#### Task directions:
Search the entries below for the word "relaxed" and copy each line that has it.
Source material Block Start
Lu -22.906 11.452 11.455
Se -8.668 11.549 11.5
Lu -20.057 14.286 11.487
Mg -14.304 14.303 11.455
Se -11.525 14.31 11.467
Se -14.335 17.116 11.471
Se -17.141 8.536 11.553
Se -20.1 11.496 11.554
Mg -10.007 7.177 12.871
Mg -4.294 12.886 12.887
Mg -10.033 18.603 12.876
Mg -16 12.665 13.127
Se -11.397 11.534 14.243
Se -8.666 14.274 14.224
Se -17.106 17.241 14.243
Se -14.364 19.971 14.227
Se -11.516 5.666 14.312
Se -14.416 8.535 14.28
Lu -5.716 8.596 14.31
Lu -8.586 11.466 14.307
Se -20.097 14.221 14.278
Lu -22.903 14.319 14.324
Se -14.305 14.332 14.252
Lu -11.434 14.321 14.338
Lu -14.319 17.201 14.338
Se -8.513 8.671 14.352
Se -5.783 11.399 14.376
Se -11.531 17.108 14.378
Se -17.381 11.252 14.519
Mg -12.898 10.035 15.74
Mg -18.604 15.741 15.742
Lu -11.406 5.775 17.081
Se -8.511 11.423 17.103
Se -11.548 14.364 17.107
Se -14.273 17.087 17.108
Se -17.215 20.125 17.106
Se -11.366 8.576 17.199
Lu -8.568 8.616 17.159
Se -14.417 11.494 17.239
Se -17.14 14.221 17.236
Lu -14.35 14.284 17.195
Lu -11.466 17.172 17.189
Se -20.062 17.273 17.199
Mg -10.006 12.903 18.597
Mg -15.733 18.631 18.6
Lu -11.406 8.695 19.999
Lu -17.183 14.318 20.043
Se -14.379 14.254 19.977
Lu -19.943 17.231 19.999
Se -20.062 20.031 19.958
Se -11.516 11.463 20.108
Se -17.173 17.121 20.11

Mg in place of one Lu atom (Lu31Mg17Se64, charge -1), relaxed in r2SCAN:
112
Lattice="-11.4557 0 11.4557 0 11.4557 11.4557 -11.4557 11.4557 0" pbc="T T T"
Mg 0 0.001 0
Lu -5.727 5.728 -0.001
Lu -0.017 2.823 2.822
Se -5.666 5.79 2.801
Lu -8.634 11.439 2.821
Se -11.403 11.51 2.756
Se -2.826 2.926 2.926
Se -8.53 8.63 2.926
Mg -7.158 4.297 4.296
Mg -12.857 10.054 4.267
Lu -5.726 0 5.728
Lu -11.454 5.728 5.728
Se -2.806 5.669 5.669
Lu -8.593 8.598 5.725
Se -5.786 8.648 5.669
Se -8.531 11.39 5.658
Lu -5.727 11.456 5.728
Lu -14.312 14.318 5.724
Se -11.52 14.38 5.659
Se -5.666 2.802 5.79
Se -8.653 5.79 5.79
Se -11.399 8.534 5.791
Se -14.377 11.512 5.79
Mg -10.023 12.887 7.14
Mg -4.279 7.175 7.176
Se -11.398 5.79 8.533
Se -8.65 8.534 8.535
Se -17.12 11.512 8.533
Se -5.658 11.521 8.531
Se -14.377 14.26 8.534
Se -11.389 17.253 8.531
Se -8.529 2.926 8.63
Lu -8.592 5.724 8.598
Se -5.786 5.669 8.649
Lu -11.451 8.592 8.593
Lu -14.318 11.459 8.593
Lu -17.186 14.318 8.598
Lu -5.723 14.313 8.593
Lu -8.597 17.188 8.593
Se -14.257 8.653 8.653
Se -2.79 8.664 8.665
Se -11.512 11.399 8.652
Se -8.534 14.377 8.651
Mg -7.139 10.023 10.024
Mg -12.886 15.772 10.023
Mg -12.857 4.268 10.053
Mg -18.644 10.054 10.053
Lu -8.632 2.823 11.438
Se -8.529 5.659 11.39
Se -11.512 8.652 11.399
Se -14.258 11.399 11.398
Se -2.755 11.401 11.404
Se -17.251 14.38 11.39
Se -5.789 14.378 11.399
Se -8.532 17.121 11.399
Se -11.507 20.154 11.402
Se -11.401 2.758 11.508
Lu -5.725 5.728 11.455
Se -14.377 5.79 11.512
Se -17.12 8.534 11.511
Se -5.657 8.531 11.521
Lu -14.318 8.593 11.459
Se -20.155 11.51 11.508
Lu -11.454 11.456 11.455
Se -8.651 11.513 11.513
Se -11.398 14.26 11.512
Lu -8.591 14.318 11.451
Se -14.378 17.252 11.522
Lu -14.275 20.087 11.473
Mg -10.022 7.14 12.888
Mg -15.77 12.887 12.888
Mg -4.266 12.857 12.857
Mg -10.052 18.643 12.858
Se -20.119 14.247 14.246
Lu -14.313 5.725 14.318
Se -14.376 8.535 14.259
Lu -17.187 8.599 14.317
Lu -5.721 8.594 14.313
Se -11.397 11.513 14.259
Lu -8.591 11.452 14.318
Lu -11.458 14.319 14.318
Se -8.652 14.258 14.257
Se -17.123 17.243 14.262
Lu -14.317 17.186 14.314
Se -14.379 19.985 14.281
Se -11.52 5.659 14.379
Se -8.532 8.652 14.376
Se -17.253 11.391 14.38
Se -5.788 11.399 14.378
Se -14.259 14.377 14.377
Se -11.511 17.121 14.378
Mg -18.63 15.736 15.735
Mg -12.887 10.025 15.771
Se -8.532 11.4 17.12
Se -11.51 14.378 17.12
Se -14.256 17.122 17.122
Se -17.243 20.109 17.121
Lu -11.455 5.728 17.183
Lu -8.596 8.594 17.186
Se -17.123 14.263 17.242
Lu -14.316 14.313 17.187
Se -20.103 17.243 17.242
Se -11.389 8.532 17.252
Se -14.379 11.521 17.252
Mg -10.052 12.858 18.644
Mg -15.751 18.614 18.615
Se -14.38 14.281 19.985
Se -20.084 19.986 19.984
Lu -14.277 11.472 20.089
Se -17.244 17.122 20.11
Lu -22.893 20.09 20.088
Se -11.507 11.403 20.155

One Mg vacancy (Lu32Mg15Se64, charge -2), relaxed in r2SCAN:
111
Lattice="-11.4557 0 11.4557 0 11.4557 11.4557 -11.4557 11.4557 0" pbc="T T T"
Se -5.666 5.789 2.802
Se -11.409 11.503 2.797
Se -2.784 2.919 2.917
Lu -2.856 5.716 2.875
Lu -5.739 8.599 2.875
Se -8.536 8.67 2.917
Mg -7.159 4.298 4.294
Mg -12.886 10.026 4.296
Lu -2.857 2.878 5.713
Se -2.786 5.675 5.672
Lu -8.577 8.599 5.714
Se -5.781 8.671 5.672
Se -8.531 11.388 5.667
Se -11.524 14.381 5.667
Se -5.667 2.804 5.786
Se -8.651 5.789 5.787
Se -11.389 8.528 5.789
Se -14.384 11.522 5.788
Mg -10.002 12.91 7.138
Mg -4.299 7.156 7.153
Se -11.389 5.792 8.525
Se -8.653 8.528 8.525
Se -17.12 11.522 8.525
Se -5.662 11.503 8.545
Se -14.383 14.259 8.526
Se -11.41 17.251 8.545
Lu -5.74 2.878 8.596
Lu -8.578 5.716 8.597
Se -14.262 8.65 8.647
Lu -11.453 8.593 8.589
Se -11.511 11.401 8.647
Lu -14.319 11.458 8.589
Se -8.536 2.92 8.669
Se -5.781 5.675 8.668
Se -2.802 8.655 8.651
Se -8.532 14.381 8.66
Mg -12.886 4.301 10.022
Mg -18.611 10.026 10.023
Mg -7.16 10.026 10.021
Mg -12.886 15.751 10.022
Se -8.531 5.67 11.386
Se -11.511 8.65 11.398
Se -14.261 11.4 11.397
Se -2.802 11.397 11.393
Lu -8.577 14.333 11.448
Se -17.241 14.38 11.385
Se -5.78 14.375 11.375
Se -8.536 17.13 11.377
Lu -5.739 17.171 11.448
Se -11.515 20.111 11.394
Lu -11.453 0.004 11.455
Se -11.41 2.802 11.499
Se -14.384 5.792 11.52
Se -17.12 8.528 11.52
Se -5.662 8.548 11.499
Lu -14.318 8.593 11.454
Lu -2.864 8.593 11.455
Se -20.11 11.503 11.499
Lu -11.453 11.458 11.454
Se -8.653 11.522 11.519
Lu -20.054 14.314 11.53
Se -11.389 14.259 11.519
Lu -17.174 17.193 11.527
Se -14.363 17.25 11.5
Mg -10.002 7.141 12.907
Mg -15.77 12.909 12.906
Mg -4.3 12.894 12.892
Mg -10.017 18.612 12.891
Se -20.12 14.245 14.244
Se -17.104 17.259 14.241
Se -14.384 8.527 14.256
Lu -8.577 11.45 14.331
Lu -20.053 11.53 14.309
Se -11.389 11.522 14.255
Lu -22.834 14.314 14.309
Lu -11.46 14.334 14.332
Se -8.65 14.26 14.258
Lu -14.39 17.193 14.31
Lu -17.174 19.973 14.31
Se -14.363 20.004 14.254
Se -11.523 5.671 14.378
Se -8.531 8.661 14.378
Se -17.241 11.388 14.377
Se -5.781 11.378 14.373
Se -14.249 14.38 14.377
Se -11.532 17.131 14.373
Mg -12.887 10.026 15.747
Se -8.536 11.379 17.127
Se -11.532 14.375 17.128
Se -14.249 17.126 17.122
Se -17.242 20.117 17.123
Se -11.411 8.55 17.247
Lu -17.174 11.531 17.189
Se -14.363 11.503 17.246
Lu -5.739 11.45 17.169
Lu -14.394 14.314 17.19
Lu -22.838 17.195 17.19
Lu -11.461 17.172 17.17
Lu -20.055 19.975 17.191
Se -17.109 14.246 17.255
Se -20.124 17.26 17.26
Mg -10.017 12.894 18.609
Mg -15.77 18.597 18.593
Lu -11.453 8.594 20.045
Lu -14.319 11.459 20.044
Lu -17.174 14.314 19.97
Se -14.363 14.257 20.001
Lu -20.054 17.194 19.975
Se -20.111 20.006 20.002
Se -11.515 11.398 20.107
Se -17.242 17.126 20.115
Source material Block End
#### Task result:
Mg in place of one Lu atom (Lu31Mg17Se64, charge -1), relaxed in r2SCAN:
One Mg vacancy (Lu32Mg15Se64, charge -2), relaxed in r2SCAN:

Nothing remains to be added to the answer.